### ASSIGNED TASK
Word for word, return the lines from the top of the listing to the line containing "energy 2.34 eV |", both ends included, and no others.

### DATA FOR THIS EXERCISE

the aqueous cleavage of the Hf-N bond of Hf(NH2)3-NHHf(NH2)3 (a cluster model of a nitrogen-rich nitride of Hf) by water, 3 further explicit waters, in pure water, hydrolysis by r2SCAN-D4/SMD//B3LYP-D4 (remark: this method missed its lab check; the change with temperature is unreliable; the metal has fewer neighbors than in many solids, so may react far more easily than its film; the metal may hold too few waters; ωB97M-V's barriers on metals are below measured ones; forms with a further bridge, which can be much lower, were left out) -> log10 of the pseudo-first-order Eyring rate constant per bond in s⁻¹ at 80 °C in pure water 6.2, log10 of the pseudo-first-order Eyring rate constant per bond in s⁻¹ at 160 °C in pure water 7.4
aqueous-phase Ge–H bond breaking by the HF₂⁻ ion in Ge(GeH₃)₃-H (a molecular model of germanium), explicit solvation by 3 extra waters, 1 molar etchant, direct channel, not via an adduct by PBE0-D3(BJ)/SMD//B3LYP-D4 (remark: this method missed its lab check; the change with temperature is unreliable; ωB97M-V's barriers for Ge and SiGe are far above those from measured etch rates) -> per-bond log10 TST rate (rate in s⁻¹) for 1 M etchant at T = 80 °C -8.8
aqueous cleavage of the Si-Si bond of Si(OSiH3)2(SiH3)-SiH3 (a cluster model of silicon under its native oxide) by HF, 3 additional explicit water molecules, 1 M etchant, associative mechanism by LC-ωPBE-D3(BJ)/SMD//B3LYP-D4 (remark: this method missed its lab check; the change with temperature is unreliable) -> per-bond log10 TST rate (rate in s⁻¹) for 1 M etchant at T = 80 °C -2.2
the aqueous cleavage of the Si-C bond of Si(OH)3-CH2SiH3 (a cluster model of SiC or SiCO) by water (helped by ethylenediamine), 3 further explicit waters, etchant at 1 mol/L, associative path by PBE0-D3(BJ)/SMD//B3LYP-D4 (remark: this method missed its lab check; the change with temperature is unreliable) -> per-bond log10 TST rate (rate in s⁻¹) for 1 M etchant at T = 80 °C -5.8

Computed values

| Crystal | Symmetry | Case | Theory | Remark | Result |
|---|---|---|---|---|---|
| FeB-type LaSi | Pnma | neutral Si vacancy, 32-atom cell, Si-rich | PBEsol | - | formation energy 2.34 eV |
| ClGe2PZr2 | P4mm, No. 99 | point defect Se_P, 1 of 4 replaced | PBE | doubtful | density of states within about 0.4 eV of the Fermi level 0.280 states/eV per atom |
| In2Ga3Sb5 | Cm | neutral Sb vacancy (site 1 of 5), 30-atom cell, from the pure elements | PET-OMat-S (machine-learned potential) | - | formation energy 2.46 eV |
| β-N4Sn3 (0001) surface | - | slab thickness = 5.2 Å | PBEsol | - | electron affinity 5.61 eV |
| C2GePb3 (11-20) surface | P3m1, No. 156 | slab thickness = 4.0 Å | LDA | - | ionization potential 4.77 eV |
| B2ScV | Pmn21, No. 31 | - | PET-OMAD-S (machine-learned potential) | without LO-TO splitting | highest zone-center phonon 758 cm-1 |
| Sn2PbGe8Si3 | Cm | - | PET-OMat-S (machine-learned potential) | - | formation energy 0.11 eV/atom |
| TiPdSi2 | P21/m | - | LDA | - | density of states within about 0.2 eV of the Fermi level 0.361 states/eV per atom |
Simulation summary

Fr2NiCl4 (space group I4/mmm) by r2SCAN+U+rVV10 shifted to the HSE06 gap => onset of direct absorption at 1 per μm 4.24 eV, calculated onset above band gap 0.18 eV, onset of direct absorption at 10 per μm 4.31 eV, direct absorption at 589 nm 0.00 per μm, efficiency of an ideal solar cell 0.5 μm thick by direct absorption 0.0 %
Calculated properties

When a free-standing (011)-oriented film of polar orthorhombic HfO2 (Pmn21, 2 cation layers thick) (indexing cell: 3.4 × 5.1 × 3.8 Å, surfaces: bare, face naming: by as-cut polarization) is calculated with one-shot HSE06 on r2SCAN+rVV10 orbitals and geometries (remark: not checked against measurements; the film left that phase as it relaxed, and what it became depends on the search), the slab energy in excess of the bulk crystal divided by the total area of both surfaces is 0.950 J m-2 and the ΔE_tot w.r.t. the bulk P21/c phase is 780.0 meV per cation.
When a substrate-free ZrO2 film with a thickness of 8 cation layers, cut parallel to the (011) plane of the polar Pca21 crystal (polar axis c, with 1 × (O added as a peroxide) on each face per 38 Å² cell, faces named by its polarization as cut) is calculated with r2SCAN+rVV10 (remark: not checked against measurements; the film left that phase as it relaxed, and what it became depends on the search), the surface excess energy per unit area relative to the parent crystal and gaseous O2 at 0 K, averaged over both sides is 1.601 J m-2, the relative energy (references: bulk monoclinic P21/c and free O2, 0 K) is 507.4 meV per cation and the vacuum level difference between the polar faces (positive minus negative) is -0.01 eV.
We ran r2SCAN on r2SCAN+rVV10 geometries on a substrate-free Hf0.5Zr0.5O2 film with a thickness of 2 cation layers, cut parallel to the (001) plane of the polar Pca21 crystal (polarization axis c, Hf/Zr/Hf/Zr plane sequence, bare slab, positive and negative faces refer to the as-cut polarization) (remark: not checked against measurements; the film left that phase as it relaxed, and what it became depends on the search) and found that its slab energy in excess of the bulk crystal divided by the total area of both surfaces is 1.380 J m-2, its ΔE_tot w.r.t. the bulk P21/c phase is 1194.1 meV per cation and its vacuum level difference between the polar faces (positive minus negative) is 0.00 eV.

### RESPONSE TO THIS TASK
the aqueous cleavage of the Hf-N bond of Hf(NH2)3-NHHf(NH2)3 (a cluster model of a nitrogen-rich nitride of Hf) by water, 3 further explicit waters, in pure water, hydrolysis by r2SCAN-D4/SMD//B3LYP-D4 (remark: this method missed its lab check; the change with temperature is unreliable; the metal has fewer neighbors than in many solids, so may react far more easily than its film; the metal may hold too few waters; ωB97M-V's barriers on metals are below measured ones; forms with a further bridge, which can be much lower, were left out) -> log10 of the pseudo-first-order Eyring rate constant per bond in s⁻¹ at 80 °C in pure water 6.2, log10 of the pseudo-first-order Eyring rate constant per bond in s⁻¹ at 160 °C in pure water 7.4
aqueous-phase Ge–H bond breaking by the HF₂⁻ ion in Ge(GeH₃)₃-H (a molecular model of germanium), explicit solvation by 3 extra waters, 1 molar etchant, direct channel, not via an adduct by PBE0-D3(BJ)/SMD//B3LYP-D4 (remark: this method missed its lab check; the change with temperature is unreliable; ωB97M-V's barriers for Ge and SiGe are far above those from measured etch rates) -> per-bond log10 TST rate (rate in s⁻¹) for 1 M etchant at T = 80 °C -8.8
aqueous cleavage of the Si-Si bond of Si(OSiH3)2(SiH3)-SiH3 (a cluster model of silicon under its native oxide) by HF, 3 additional explicit water molecules, 1 M etchant, associative mechanism by LC-ωPBE-D3(BJ)/SMD//B3LYP-D4 (remark: this method missed its lab check; the change with temperature is unreliable) -> per-bond log10 TST rate (rate in s⁻¹) for 1 M etchant at T = 80 °C -2.2
the aqueous cleavage of the Si-C bond of Si(OH)3-CH2SiH3 (a cluster model of SiC or SiCO) by water (helped by ethylenediamine), 3 further explicit waters, etchant at 1 mol/L, associative path by PBE0-D3(BJ)/SMD//B3LYP-D4 (remark: this method missed its lab check; the change with temperature is unreliable) -> per-bond log10 TST rate (rate in s⁻¹) for 1 M etchant at T = 80 °C -5.8

Computed values

| Crystal | Symmetry | Case | Theory | Remark | Result |
|---|---|---|---|---|---|
| FeB-type LaSi | Pnma | neutral Si vacancy, 32-atom cell, Si-rich | PBEsol | - | formation energy 2.34 eV |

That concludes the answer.